WHAT YOU HAVE TO DO
When you reach the line containing "Te 1.424 11.492 10.433" in the entries below, begin reproducing lines exactly, and stop once the line containing "Si 10.084 8.008 14.429" is done.

DATASET EXTRACT
Relaxed surfaces of SiAs2Te4 (P42/m)

Miller indices refer to the conventional cell with roughly a = 5.9 Å, c = 13.5 Å. A slab's termination, or an adsorbate's site, needn't be the most stable one. Unless it was free, the lattice is the bulk crystal's, which may come from another functional.

A (100) slab (8 As, 4 Si and 16 Te atoms), relaxed in r2SCAN+rVV10 with the first 10 atoms held:
28
Lattice="5.969 0 0 0 13.4456 0 0 0 23.7661" pbc="T T F"
Te 4.434 4.769 10.322
Te 4.434 8.677 10.322
Te 1.424 1.954 10.433
Te 1.424 11.492 10.433
As 0.172 6.723 10.667
As 5.797 6.723 13.099
Te 4.545 1.954 13.333
Te 4.545 11.492 13.333
Te 1.535 4.769 13.444
Te 1.535 8.677 13.444
Te 4.612 1.942 7.34
Te 4.612 11.503 7.34
Te 1.412 4.784 7.363
Te 1.412 8.662 7.363
As 5.776 6.723 8.045
As 1.767 0 8.73
Si 0.028 3.352 8.881
Si 0.028 10.094 8.881
As 4.207 0 9.034
As 1.762 0 14.732
Si 5.941 3.352 14.885
Si 5.941 10.094 14.885
As 4.202 0 15.036
As 0.193 6.723 15.721
Te 1.357 1.942 16.426
Te 4.557 4.784 16.403
Te 4.557 8.662 16.403
Te 1.357 11.503 16.426

A (120) slab (16 As, 8 Si and 32 Te atoms), relaxed in r2SCAN+rVV10 with the first 24 atoms held:
56
Lattice="13.4456 0 0 0 13.347 0 0 0 26.1881" pbc="T T F"
Te 1.954 4.629 11.023
Te 11.492 4.629 11.023
Te 4.769 11.413 11.05
Te 8.677 11.413 11.05
Si 3.361 2.669 11.759
Si 10.084 2.669 11.759
Te 1.954 0.709 12.495
Te 11.492 0.709 12.495
Te 4.769 7.272 12.469
Te 8.677 7.272 12.469
As 0 4.174 12.704
As 6.723 8.953 12.924
As 6.723 1.725 13.264
As 0 6.503 13.484
Te 4.769 3.405 13.719
Te 8.677 3.405 13.719
Te 1.954 9.968 13.693
Te 11.492 9.968 13.693
Si 3.361 8.008 14.429
Si 10.084 8.008 14.429
Te 4.769 12.611 15.138
Te 8.677 12.611 15.138
Te 1.954 6.048 15.165
Te 11.492 6.048 15.165
Te 4.782 9.961 7.164
Te 8.664 9.961 7.164
As 6.723 11.481 8.044
Te 1.955 12.579 8.292
Te 11.491 12.579 8.292
As 0 9.736 8.423
Si 3.343 10.651 9.119
Si 10.103 10.651 9.119
Te 1.934 8.654 9.745
Te 11.511 8.654 9.745
Te 4.786 2.121 9.779
Te 8.659 2.121 9.779
As 0 12.086 9.944
As 6.723 10.017 9.998
As 0 1.199 10.864
As 6.723 3.187 11.19
As 6.723 7.491 14.998
As 0 9.479 15.324
As 6.723 0.661 16.19
As 0 11.938 16.244
Te 1.934 2.023 16.443
Te 11.511 2.023 16.443
Te 4.786 8.556 16.409
Te 8.659 8.556 16.409
Si 3.343 0.027 17.069
Si 10.103 0.027 17.069
As 0 0.942 17.765
Te 1.955 11.445 17.896
Te 11.491 11.445 17.896
As 6.723 12.544 18.144
Te 4.782 0.716 19.024
Te 8.664 0.716 19.024

A (210) slab (16 As, 8 Si and 32 Te atoms), relaxed in r2SCAN+rVV10 with the first 28 atoms held:
56
Lattice="13.4456 0 0 0 13.347 0 0 0 26.2872" pbc="T T F"
As 6.723 11.315 10.798
Te 1.954 10.09 11.149
Te 11.492 10.09 11.149
Te 4.769 3.329 11.222
Te 8.677 3.329 11.222
As 0 6.998 11.172
Si 3.361 5.339 11.809
Si 10.084 5.339 11.809
As 0 3.68 12.446
Te 4.769 7.348 12.396
Te 8.677 7.348 12.396
Te 1.954 0.587 12.469
Te 11.492 0.587 12.469
As 6.723 12.71 12.82
As 6.723 5.976 13.468
As 0 1.659 13.841
Te 1.954 4.752 13.818
Te 11.492 4.752 13.818
Te 4.769 11.338 13.891
Te 8.677 11.338 13.891
Si 3.361 0 14.478
Si 10.084 0 14.478
Te 4.769 2.009 15.066
Te 8.677 2.009 15.066
Te 1.954 8.595 15.138
Te 11.492 8.595 15.138
As 0 11.688 15.115
As 6.723 7.371 15.489
Te 1.911 11.538 7.279
Te 11.534 11.538 7.279
As 6.723 10.446 8.289
Te 4.771 8.735 8.453
Te 8.675 8.735 8.453
As 0 11.898 8.972
Si 3.354 10.681 9.147
Si 10.091 10.681 9.147
As 0 9.107 9.717
Te 1.934 5.888 9.823
Te 11.511 5.888 9.823
Te 4.753 12.698 9.768
Te 8.693 12.698 9.768
As 6.723 5.023 10.977
As 6.723 0.315 15.31
Te 4.753 5.988 16.519
Te 8.693 5.988 16.519
Te 1.934 12.798 16.464
Te 11.511 12.798 16.464
As 0 9.579 16.571
Si 3.354 8.005 17.14
Si 10.091 8.005 17.14
As 0 6.788 17.315
Te 4.771 9.951 17.834
Te 8.675 9.951 17.834
As 6.723 8.24 17.998
Te 1.911 7.148 19.009
Te 11.534 7.148 19.009

A (201) slab (16 As, 8 Si and 32 Te atoms), relaxed in r2SCAN+rVV10 with the first 28 atoms held:
56
Lattice="5.969 0 0 0 27.5457 0 0 0 27.8476" pbc="T T F"
Te 4.545 27.199 11.392
Te 1.424 13.408 11.475
Si 0 21.677 11.739
Te 4.434 16.18 11.977
Te 1.535 2.377 12.11
As 5.797 4.359 12.197
As 1.769 24.996 12.299
As 4.2 24.922 12.635
As 0.172 18.013 12.737
Te 4.434 19.995 12.824
Te 1.535 6.192 12.957
Si 0 0.695 13.195
Te 4.545 8.964 13.459
Te 1.424 22.719 13.542
Te 4.545 12.779 14.306
Te 1.424 26.534 14.389
Si 0 7.258 14.652
Te 4.434 1.76 14.89
Te 1.535 15.503 15.024
As 5.797 17.486 15.111
As 1.769 10.577 15.213
As 4.2 10.502 15.548
As 0.172 3.593 15.65
Te 4.434 5.575 15.737
Te 1.535 19.319 15.871
Si 0 13.821 16.109
Te 4.545 22.09 16.372
Te 1.424 8.299 16.455
Te 0.684 6.667 7.418
Te 4.549 10.262 7.486
Te 4.628 14.078 8.423
Si 5.756 8.512 8.789
Te 1.415 16.835 9.097
As 1.763 11.886 9.35
As 4.215 11.782 9.591
Te 1.391 20.633 9.933
As 0.625 5.909 10.184
As 5.777 18.578 10.173
Si 0.025 15.102 10.258
Te 4.31 7.141 10.388
Te 1.424 9.568 10.485
Te 4.603 23.407 10.55
Te 1.366 12.091 17.297
Te 4.545 25.93 17.362
Te 1.659 0.811 17.46
Si 5.944 20.396 17.59
As 5.344 2.043 17.664
As 0.192 16.92 17.675
Te 4.578 14.865 17.915
As 1.754 23.717 18.257
As 4.206 23.612 18.497
Te 4.554 18.663 18.751
Si 0.213 26.986 19.058
Te 1.341 21.42 19.424
Te 5.285 1.286 20.43
Te 1.42 25.237 20.362

Relaxed structures: MgY3N

In MgY3N, every Mg atom was replaced by Cu, Zn or Cd. Each began in the structure of MgY3N, and the atoms and the lattice relaxed within its symmetry.

MgY3N (Pm-3m), relaxed in TM (VASP):
{"group": "Pm-3m", "cell": {"a": 4.858}, "sites": [["Mg", "1a", 0, 0, 0], ["N", "1b", 0.5, 0.5, 0.5], ["Y", "3c", 0, 0.5, 0.5]]}

MgY3N (Pm-3m), relaxed in HSE06 (our DFT code):
{"group": "Pm-3m", "cell": {"a": 4.88}, "sites": [["Mg", "1a", 0, 0, 0], ["N", "1b", 0.5, 0.5, 0.5], ["Y", "3c", 0, 0.5, 0.5]]}

MgY3N (Pm-3m), relaxed in HSEsol (our DFT code):
{"group": "Pm-3m", "cell": {"a": 4.841}, "sites": [["Mg", "1a", 0, 0, 0], ["N", "1b", 0.5, 0.5, 0.5], ["Y", "3c", 0, 0.5, 0.5]]}

CuY3N (Pm-3m), unstable to distortion according to a learned potential, relaxed in LDA (VASP):
{"group": "Pm-3m", "cell": {"a": 4.642}, "sites": [["Cu", "1a", 0, 0, 0], ["N", "1b", 0.5, 0.5, 0.5], ["Y", "3c", 0, 0.5, 0.5]]}

CuY3N (Pm-3m), unstable to distortion according to a learned potential, relaxed in r2SCAN (our DFT code):
{"group": "Pm-3m", "cell": {"a": 4.735}, "sites": [["Cu", "1a", 0, 0, 0], ["N", "1b", 0.5, 0.5, 0.5], ["Y", "3c", 0, 0.5, 0.5]]}

CuY3N (Pm-3m), unstable to distortion according to a learned potential, relaxed in TM (VASP):
{"group": "Pm-3m", "cell": {"a": 4.718}, "sites": [["Cu", "1a", 0, 0, 0], ["N", "1b", 0.5, 0.5, 0.5], ["Y", "3c", 0, 0.5, 0.5]]}

CuY3N (Pm-3m), unstable to distortion according to a learned potential, relaxed in HSE06 (our DFT code):
{"group": "Pm-3m", "cell": {"a": 4.748}, "sites": [["Cu", "1a", 0, 0, 0], ["N", "1b", 0.5, 0.5, 0.5], ["Y", "3c", 0, 0.5, 0.5]]}

CuY3N (Pm-3m), unstable to distortion according to a learned potential, relaxed in HSEsol (our DFT code):
{"group": "Pm-3m", "cell": {"a": 4.704}, "sites": [["Cu", "1a", 0, 0, 0], ["N", "1b", 0.5, 0.5, 0.5], ["Y", "3c", 0, 0.5, 0.5]]}

ZnY3N (Pm-3m), unstable to distortion according to a learned potential, relaxed in LDA (VASP):
{"group": "Pm-3m", "cell": {"a": 4.668}, "sites": [["N", "1b", 0.5, 0.5, 0.5], ["Y", "3c", 0, 0.5, 0.5], ["Zn", "1a", 0, 0, 0]]}

ZnY3N (Pm-3m), unstable to distortion according to a learned potential, relaxed in TM (VASP):
{"group": "Pm-3m", "cell": {"a": 4.748}, "sites": [["N", "1b", 0.5, 0.5, 0.5], ["Y", "3c", 0, 0.5, 0.5], ["Zn", "1a", 0, 0, 0]]}

ZnY3N (Pm-3m), unstable to distortion according to a learned potential, relaxed in HSE06 (our DFT code):
{"group": "Pm-3m", "cell": {"a": 4.773}, "sites": [["N", "1b", 0.5, 0.5, 0.5], ["Y", "3c", 0, 0.5, 0.5], ["Zn", "1a", 0, 0, 0]]}

ZnY3N (Pm-3m), unstable to distortion according to a learned potential, relaxed in HSEsol (our DFT code):
{"group": "Pm-3m", "cell": {"a": 4.731}, "sites": [["N", "1b", 0.5, 0.5, 0.5], ["Y", "3c", 0, 0.5, 0.5], ["Zn", "1a", 0, 0, 0]]}

CdY3N (Pm-3m), relaxed in LDA (VASP):
{"group": "Pm-3m", "cell": {"a": 4.721}, "sites": [["Cd", "1a", 0, 0, 0], ["N", "1b", 0.5, 0.5, 0.5], ["Y", "3c", 0, 0.5, 0.5]]}

CdY3N (Pm-3m), relaxed in r2SCAN (our DFT code):
{"group": "Pm-3m", "cell": {"a": 4.823}, "sites": [["Cd", "1a", 0, 0, 0], ["N", "1b", 0.5, 0.5, 0.5], ["Y", "3c", 0, 0.5, 0.5]]}

CdY3N (Pm-3m), relaxed in TM (VASP):
{"group": "Pm-3m", "cell": {"a": 4.804}, "sites": [["Cd", "1a", 0, 0, 0], ["N", "1b", 0.5, 0.5, 0.5], ["Y", "3c", 0, 0.5, 0.5]]}

CdY3N (Pm-3m), relaxed in HSE06 (our DFT code):
{"group": "Pm-3m", "cell": {"a": 4.824}, "sites": [["Cd", "1a", 0, 0, 0], ["N", "1b", 0.5, 0.5, 0.5], ["Y", "3c", 0, 0.5, 0.5]]}

CdY3N (Pm-3m), relaxed in HSEsol (our DFT code):
{"group": "Pm-3m", "cell": {"a": 4.782}, "sites": [["Cd", "1a", 0, 0, 0], ["N", "1b", 0.5, 0.5, 0.5], ["Y", "3c", 0, 0.5, 0.5]]}

ZnY3N (Pm-3m), held on the lattice of MgY3N, relaxed in PBEsol (our DFT code):
{"group": "Pm-3m", "cell": {"a": 4.823}, "sites": [["N", "1b", 0.5, 0.5, 0.5], ["Y", "3c", 0, 0.5, 0.5], ["Zn", "1a", 0, 0, 0]]}

ZnY3N (Pm-3m), held on the lattice of MgY3N, relaxed in LDA (VASP):
{"group": "Pm-3m", "cell": {"a": 4.774}, "sites": [["N", "1b", 0.5, 0.5, 0.5], ["Y", "3c", 0, 0.5, 0.5], ["Zn", "1a", 0, 0, 0]]}

ZnY3N (Pm-3m), held on the lattice of MgY3N, relaxed in r2SCAN (our DFT code):
{"group": "Pm-3m", "cell": {"a": 4.88}, "sites": [["N", "1b", 0.5, 0.5, 0.5], ["Y", "3c", 0, 0.5, 0.5], ["Zn", "1a", 0, 0, 0]]}

ZnY3N (Pm-3m), held on the lattice of MgY3N, relaxed in TM (VASP):
{"group": "Pm-3m", "cell": {"a": 4.858}, "sites": [["N", "1b", 0.5, 0.5, 0.5], ["Y", "3c", 0, 0.5, 0.5], ["Zn", "1a", 0, 0, 0]]}

ZnY3N (Pm-3m), held on the lattice of MgY3N, relaxed in HSE06 (our DFT code):
{"group": "Pm-3m", "cell": {"a": 4.88}, "sites": [["N", "1b", 0.5, 0.5, 0.5], ["Y", "3c", 0, 0.5, 0.5], ["Zn", "1a", 0, 0, 0]]}

ZnY3N (Pm-3m), held on the lattice of MgY3N, relaxed in HSEsol (our DFT code):
{"group": "Pm-3m", "cell": {"a": 4.841}, "sites": [["N", "1b", 0.5, 0.5, 0.5], ["Y", "3c", 0, 0.5, 0.5], ["Zn", "1a", 0, 0, 0]]}

Relaxed crystal structures

VMoO2 (Pc), relaxed in r2SCAN+U:
{"group": "Pc", "cell": {"a": 6.547, "b": 3.053, "c": 5.258, "beta": 106.36}, "sites": [["V", "2a", 0, 0.2474, 0], ["Mo", "2a", 0.4992, 0.2992, 0.5022], ["O", "2a", 0.162, 0.2367, 0.3845], ["O", "2a", 0.837, 0.2738, 0.6134]]}

V2Mo3O12 (Pbcn), relaxed in r2SCAN+U:
{"group": "Pbcn", "cell": {"a": 12.919, "b": 9.309, "c": 9.385}, "sites": [["V", "8d", 0.381, 0.2505, 0.4647], ["Mo", "4c", 0, 0.4751, 0.25], ["Mo", "8d", 0.3546, 0.3993, 0.121], ["O", "8d", 0.1413, 0.0878, 0.095], ["O", "8d", 0.0629, 0.3676, 0.1222], ["O", "8d", 0.26, 0.3235, 0.0097], ["O", "8d", 0.4074, 0.0866, 0.3336], ["O", "8d", 0.4759, 0.325, 0.0784], ["O", "8d", 0.3268, 0.3637, 0.3027]]}

VMoO5 (Pnma), relaxed in r2SCAN+U:
{"group": "Pnma", "cell": {"a": 7.446, "b": 6.798, "c": 8.137}, "sites": [["V", "4c", 0.1638, 0.25, 0.2375], ["Mo", "4c", 0.8756, 0.25, 0.8826], ["O", "4c", 0.6919, 0.25, 0.0173], ["O", "4c", 0.0701, 0.25, 0.0078], ["O", "8d", 0.1274, 0.5383, 0.2438], ["O", "4c", 0.3779, 0.25, 0.2029]]}

V2Mo3O12 (Pca21), relaxed in r2SCAN+U:
{"group": "Pca2_1", "cell": {"a": 9.31, "b": 12.675, "c": 9.466}, "sites": [["V", "4a", 0.1401, 0.1058, 0], ["V", "4a", 0.1421, 0.394, 0.2708], ["Mo", "4a", 0.0092, 0.3743, 0.931], ["Mo", "4a", 0.0098, 0.1259, 0.348], ["Mo", "4a", 0.2191, 0.7505, 0.1403], ["O", "4a", 0.0602, 0.0144, 0.8893], ["O", "4a", 0.0619, 0.4882, 0.3755], ["O", "4a", 0.0657, 0.2257, 0.9661], ["O", "4a", 0.0681, 0.2742, 0.3063], ["O", "4a", 0.1093, 0.6868, 0.2661], ["O", "4a", 0.1117, 0.8175, 0.0167], ["O", "4a", 0.1132, 0.0751, 0.1715], ["O", "4a", 0.1155, 0.4233, 0.0936], ["O", "4a", 0.167, 0.8432, 0.7256], ["O", "4a", 0.1728, 0.6552, 0.5573], ["O", "4a", 0.1778, 0.1102, 0.4661], ["O", "4a", 0.1804, 0.3922, 0.8033]]}

V2Mo3O12 (P21212), relaxed in r2SCAN+U:
{"group": "P2_12_12", "cell": {"a": 9.437, "b": 12.816, "c": 9.304}, "sites": [["Mo", "4c", 0.207, 0.3764, -0.0033], ["V", "4c", 0.2833, 0.6174, 0.4857], ["Mo", "2a", 0, 0, 0.2325], ["Mo", "2b", 0, 0.5, 0.7121], ["V", "4c", 0.8644, 0.3604, 0.1395], ["Mo", "4c", 0.6274, 0.6498, 0.3547], ["O", "4c", 0.8398, 0.1476, 0.8323], ["O", "4c", 0.6642, 0.8699, 0.6823], ["O", "4c", 0.8721, 0.064, 0.123], ["O", "4c", 0.6293, 0.9408, 0.3961], ["O", "4c", 0.7609, 0.2613, 0.0712], ["O", "4c", 0.7346, 0.7435, 0.4405], ["O", "4c", 0.0767, 0.4027, 0.8224], ["O", "4c", 0.4165, 0.5926, 0.6573], ["O", "4c", 0.8211, 0.4743, 0.0561], ["O", "4c", 0.6653, 0.5263, 0.4269], ["O", "4c", 0.0438, 0.3353, 0.1098], ["O", "4c", 0.4463, 0.678, 0.3815]]}

V2Mo3O12 (P1), relaxed in r2SCAN+U:
{"group": "P1", "cell": {"a": 9.265, "b": 9.265, "c": 9.464, "alpha": 118.02, "beta": 90.95, "gamma": 119.99}, "sites": [["V", "1a", 0, 0, 0], ["V", "1a", 0.0502, 0.9927, 0.5], ["V", "1a", 0.2759, 0.7207, 0.0042], ["V", "1a", 0.7737, 0.2742, 0.4964], ["Mo", "1a", 0.1502, 0.7706, 0.6727], ["Mo", "1a", 0.3766, 0.1998, 0.3293], ["Mo", "1a", 0.4937, 0.7139, 0.5019], ["Mo", "1a", 0.5581, 0.277, 0.9981], ["Mo", "1a", 0.6721, 0.7927, 0.1706], ["Mo", "1a", 0.8987, 0.2202, 0.8256], ["O", "1a", 0.0146, 0.8457, 0.8215], ["O", "1a", 0.0232, 0.1403, 0.677], ["O", "1a", 0.0844, 0.8445, 0.5338], ["O", "1a", 0.0912, 0.4967, 0.9593], ["O", "1a", 0.1904, 0.1422, 0.1655], ["O", "1a", 0.2304, 0.1423, 0.4636], ["O", "1a", 0.2553, 0.745, 0.8383], ["O", "1a", 0.2961, 0.9103, 0.1802], ["O", "1a", 0.3077, 0.7147, 0.5321], ["O", "1a", 0.3676, 0.0701, 0.8211], ["O", "1a", 0.4613, 0.7217, 0.0351], ["O", "1a", 0.4621, 0.4961, 0.4717], ["O", "1a", 0.5264, 0.2662, 0.1772], ["O", "1a", 0.5272, 0.7237, 0.3225], ["O", "1a", 0.5875, 0.2709, 0.4635], ["O", "1a", 0.593, 0.4956, 0.0293], ["O", "1a", 0.6822, 0.9252, 0.6829], ["O", "1a", 0.7423, 0.268, 0.961], ["O", "1a", 0.7508, 0.0785, 0.3218], ["O", "1a", 0.798, 0.2613, 0.6648], ["O", "1a", 0.8188, 0.8528, 0.0413], ["O", "1a", 0.8645, 0.8465, 0.334], ["O", "1a", 0.9624, 0.4953, 0.5368], ["O", "1a", 0.9767, 0.1568, 0.9754]]}

V2Mo3O12 (C2/c), relaxed in r2SCAN+U:
{"group": "C2/c", "cell": {"a": 15.965, "b": 9.26, "c": 9.691, "beta": 125.46}, "sites": [["V", "8f", 0.1406, 0.1099, 0.2564], ["Mo", "4e", 0, 0.5301, 0.25], ["Mo", "8f", 0.116, 0.2391, 0.5777], ["O", "8f", 0.033, 0.1965, 0.0997], ["O", "8f", 0.072, 0.3614, 0.7056], ["O", "8f", 0.0854, 0.4191, 0.4262], ["O", "8f", 0.133, 0.0726, 0.7086], ["O", "8f", 0.1536, 0.127, 0.4407], ["O", "8f", 0.2461, 0.1858, 0.2759]]}

V2MoO7 (Pa-3), relaxed in r2SCAN:
{"group": "Pa-3", "cell": {"a": 8.659}, "sites": [["V", "8c", 0.3826, 0.3826, 0.3826], ["Mo", "4a", 0, 0, 0], ["O", "4b", 0.5, 0.5, 0.5], ["O", "24d", 0.0634, 0.6947, 0.4055]]}

V2MoO7 (P-1), relaxed in r2SCAN+U:
{"group": "P-1", "cell": {"a": 3.769, "b": 10.202, "c": 10.755, "alpha": 66.21, "beta": 80.08, "gamma": 79.58}, "sites": [["V", "2i", 0.0254, 0.4782, 0.3673], ["V", "2i", 0.1148, 0.1554, 0.6251], ["V", "2i", 0.2948, 0.7951, 0.6135], ["Mo", "1a", 0, 0, 0], ["Mo", "2i", 0.191, 0.6363, 0.9858], ["O", "1d", 0.5, 0, 0], ["O", "2i", 0.0323, 0.3721, 0.5885], ["O", "2i", 0.0544, 0.0983, 0.7951], ["O", "2i", 0.1025, 0.8072, 0.9895], ["O", "2i", 0.132, 0.5465, 0.1943], ["O", "2i", 0.1719, 0.2537, 0.4069], ["O", "2i", 0.2136, 0.9576, 0.6198], ["O", "2i", 0.2514, 0.6924, 0.8043], ["O", "2i", 0.2913, 0.4156, 0.0001], ["O", "2i", 0.3661, 0.8364, 0.4244], ["O", "2i", 0.3995, 0.5621, 0.6195]]}

V2MoO7 (P213), relaxed in r2SCAN+U:
{"group": "P2_13", "cell": {"a": 8.725}, "sites": [["V", "4a", 0.9896, 0.9896, 0.9896], ["V", "4a", 0.3786, 0.3786, 0.3786], ["Mo", "4a", 0.6202, 0.6202, 0.6202], ["O", "4a", 0.5001, 0.5001, 0.5001], ["O", "12b", 0.1975, 0.3956, 0.4405], ["O", "12b", 0.8123, 0.5947, 0.5691]]}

RESPONSE FOR THIS EXERCISE
Te 1.424 11.492 10.433
As 0.172 6.723 10.667
As 5.797 6.723 13.099
Te 4.545 1.954 13.333
Te 4.545 11.492 13.333
Te 1.535 4.769 13.444
Te 1.535 8.677 13.444
Te 4.612 1.942 7.34
Te 4.612 11.503 7.34
Te 1.412 4.784 7.363
Te 1.412 8.662 7.363
As 5.776 6.723 8.045
As 1.767 0 8.73
Si 0.028 3.352 8.881
Si 0.028 10.094 8.881
As 4.207 0 9.034
As 1.762 0 14.732
Si 5.941 3.352 14.885
Si 5.941 10.094 14.885
As 4.202 0 15.036
As 0.193 6.723 15.721
Te 1.357 1.942 16.426
Te 4.557 4.784 16.403
Te 4.557 8.662 16.403
Te 1.357 11.503 16.426

A (120) slab (16 As, 8 Si and 32 Te atoms), relaxed in r2SCAN+rVV10 with the first 24 atoms held:
56
Lattice="13.4456 0 0 0 13.347 0 0 0 26.1881" pbc="T T F"
Te 1.954 4.629 11.023
Te 11.492 4.629 11.023
Te 4.769 11.413 11.05
Te 8.677 11.413 11.05
Si 3.361 2.669 11.759
Si 10.084 2.669 11.759
Te 1.954 0.709 12.495
Te 11.492 0.709 12.495
Te 4.769 7.272 12.469
Te 8.677 7.272 12.469
As 0 4.174 12.704
As 6.723 8.953 12.924
As 6.723 1.725 13.264
As 0 6.503 13.484
Te 4.769 3.405 13.719
Te 8.677 3.405 13.719
Te 1.954 9.968 13.693
Te 11.492 9.968 13.693
Si 3.361 8.008 14.429
Si 10.084 8.008 14.429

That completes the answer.